Nothing is to be output except the lines from the one containing "DFT results" through the end of the material, each reproduced exactly.

-- Opening Marker --

Calculations on Cr2Ga2SeS5 (space group Cm) (antiferromagnetic order between adjacent (001) planes) with hybrid DFT (HSE06) (remark: doubtful: it includes the strain energy of another functional's geometry) yield a total energy with respect to the ferromagnetically initialized calculation of 9.38 meV per Cr atom.
With DFT (PBEsol), we obtain for Ca2ZnO3 (space group P-3m1) a cell length a of 3.281 Å, a c lattice constant of 7.824 Å, a volumetric mass density of 4.405 g/cm³ and a mean nearest-neighbour distance of 2.278 Å.
Calculations on Y3PdZn2 (space group P4/mmm) with MS-PBEl yield a density of states N(E) averaged over approximately EF ± 0.2 eV of 0.657 states/eV per atom.
With hybrid DFT (HSE06), we obtain for In6BAs7 (space group R3m) a calculated energy gap of 0.00 eV.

Within SCAN+rVV10, Fr$_\text{i}$ (q = 0) in Fr$_{2}$ScInCl$_{6}$ [Fm$\bar{3}$m] (supercell size: 30 atoms, reference: pure elements) (remark: doubtful: it includes the strain energy of another functional's geometry) is found to have a formation energy of 1.4 eV.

According to DFT (r2SCAN), MnP-type nickel germanide has a density of states within about 0.2 eV of the Fermi level of 0.276 states/eV per atom.
According to DFT (PBE), the trigonal AgCoNiAl3 (11-20) surface [P3m1] (d_slab = 6.3 Å) has a density of states within about 0.2 eV of the Fermi level of 0.669 states/eV per atom.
Calculated properties

According to HISS, Zr3Ti3Ta2N2 (Fmmm) has an atomic volume of 16.1 Å3/atom. According to MACE-MPA-0 (machine-learned potential), Ni2CuIn2 (No. 164) ((0001) biaxial strain, ε = +1.5%) has an atomic volume of 16.7 Å3/atom. According to EAM (force field), Ti3Co2Al3 (P-62m) (remark: doubtful: it relaxed to a cell whose proportions differ from the given one's by over 8%) has an atomic volume of 16.3 Å3/atom. At the PET-MAD-S 1.6+D3(BJ) (machine-learned potential) level, BaSrTl2I6 (R3) (+1.5% uniaxial strain along [0001]) shows an atomic volume of 49.0 Å3/atom. At the HSE06 hybrid DFT level, Pd5AuSn3 (No. 193) (2.5 GPa) shows an atomic volume of 16.8 Å3/atom. According to SevenNet-l3i5 (machine-learned potential), VCo5Ga6 (No. 71) ((010) biaxial strain, ε = +3%) has an atomic volume of 12.5 Å3/atom. According to PET-OMAD-S (machine-learned potential), Sn2Pb2SSe3 (No. 156) (4.5 GPa) has an atomic volume of 29.8 Å3/atom. According to PET-MAD-S 1.6 (machine-learned potential), BaZnIn6 (No. 123) has an atomic volume of 27.5 Å3/atom. According to DFT (PBEsol), ScHOSe (No. 11) has an atomic volume of 14.0 Å3/atom. According to r2SCAN meta-GGA, Ba2Sb3AsP2 (No. 1) has an atomic volume of 31.3 Å3/atom. At the vdW-DF2 level, Ba2CdF6 (I4/mmm) shows an atomic volume of 17.4 Å3/atom. According to DFT (PBEsol), In4AlP2Sb3 (No. 5) has an atomic volume of 29.1 Å3/atom. At the rev-vdW-DF2 level, As4SO7 (P-1) (at 1.5 GPa) shows an atomic volume of 15.0 Å3/atom. At the MACE-MPA-0 (machine-learned potential) level, Y3As2Bi (No. 164) (P-3m1 ordering, 17% unlike pairs) shows an atomic volume of 27.0 Å3/atom. At the HSE06 hybrid DFT level, Sr4Pb3O10 (No. 139) shows an atomic volume of 15.4 Å3/atom. According to r2SCAN meta-GGA, PdIrNi2Ge2 (No. 187) has an atomic volume of 13.3 Å3/atom. At the SevenNet-0 (machine-learned potential) level, V4Ir4Zn3Cu (No. 107) shows an atomic volume of 13.4 Å3/atom. According to rev-vdW-DF2, C2F6Se (P21/m) (remark: doubtful: two programs disagree under rev-vdW-DF2) has an atomic volume of 14.2 Å3/atom. According to r2SCAN meta-GGA, AgZnNbO4 (No. 82) ((001) biaxial strain, ε = +0.75%) has an atomic volume of 16.5 Å3/atom. At the DFT (PBEsol) level, Nb3MoAl4 (No. 2) shows an atomic volume of 16.5 Å3/atom. According to DFT (PBEsol), Co9ZnGa2 (No. 123) ((001) biaxial strain, ε = -1.5%) has an atomic volume of 11.0 Å3/atom. According to SevenNet-0 (machine-learned potential), Rb2NbVS4 (P-6m2) has an atomic volume of 21.2 Å3/atom. According to r2SCAN meta-GGA, SnP2 (Pa-3) has an atomic volume of 21.1 Å3/atom. According to HSE06 hybrid DFT, Zn2SbFe3O8 (R-3m) has an atomic volume of 11.3 Å3/atom.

DFT results

Cu4O(PO4)2 (space group Pnma, #62)
functional: r²SCAN
phonon free energy at 50 K: 81 meV atom⁻¹
phonon free energy at 100 K: 80 meV atom⁻¹
phonon free energy at 200 K: 71 meV atom⁻¹
phonon free energy at 298 K: 55 meV atom⁻¹
phonon free energy at 600 K: -27 meV atom⁻¹
phonon free energy at 1000 K: -187 meV atom⁻¹

Ba2VS3F2 (space group Pnma, #62)
functional: r²SCAN
root-mean-square displacement of barium atoms along a at 298 K: 0.095 Å
u_rms(Ba) along b at 298 K: 0.100 Å
root-mean-square displacement of barium along the c axis at 298 K: 0.100 Å
root-mean-square displacement of vanadium atoms along a at 298 K: 0.102 Å
u_rms(V) along b at 298 K: 0.089 Å
root-mean-square displacement of vanadium along the c axis at 298 K: 0.110 Å

K(NH3)2NH2 (space group C2221)
functional: r2SCAN+rVV10 and r2SCAN
remark: signs depend on the cell's orientation
piezoelectric stress constant (e14): -0.01 C/m²
piezoelectric stress constant (e25): -0.02 C/m²
piezoelectric stress constant (e36): -0.08 C/m²

CaCoOS (space group P63mc)
functional: r²SCAN
square root of the per-axis mean-square displacement (MSD) of Ca at 0 K: 0.051 Å
square root of the per-axis mean-square displacement (MSD) of Co at 0 K: 0.045 Å
square root of the per-axis mean-square displacement (MSD) of O at 0 K: 0.059 Å
square root of the per-axis mean-square displacement (MSD) of S at 0 K: 0.051 Å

-- Closing Marker --

» **Answer to the exercise**
DFT results

Cu4O(PO4)2 (space group Pnma, #62)
functional: r²SCAN
phonon free energy at 50 K: 81 meV atom⁻¹
phonon free energy at 100 K: 80 meV atom⁻¹
phonon free energy at 200 K: 71 meV atom⁻¹
phonon free energy at 298 K: 55 meV atom⁻¹
phonon free energy at 600 K: -27 meV atom⁻¹
phonon free energy at 1000 K: -187 meV atom⁻¹

Ba2VS3F2 (space group Pnma, #62)
functional: r²SCAN
root-mean-square displacement of barium atoms along a at 298 K: 0.095 Å
u_rms(Ba) along b at 298 K: 0.100 Å
root-mean-square displacement of barium along the c axis at 298 K: 0.100 Å
root-mean-square displacement of vanadium atoms along a at 298 K: 0.102 Å
u_rms(V) along b at 298 K: 0.089 Å
root-mean-square displacement of vanadium along the c axis at 298 K: 0.110 Å

K(NH3)2NH2 (space group C2221)
functional: r2SCAN+rVV10 and r2SCAN
remark: signs depend on the cell's orientation
piezoelectric stress constant (e14): -0.01 C/m²
piezoelectric stress constant (e25): -0.02 C/m²
piezoelectric stress constant (e36): -0.08 C/m²

CaCoOS (space group P63mc)
functional: r²SCAN
square root of the per-axis mean-square displacement (MSD) of Ca at 0 K: 0.051 Å
square root of the per-axis mean-square displacement (MSD) of Co at 0 K: 0.045 Å
square root of the per-axis mean-square displacement (MSD) of O at 0 K: 0.059 Å
square root of the per-axis mean-square displacement (MSD) of S at 0 K: 0.051 Å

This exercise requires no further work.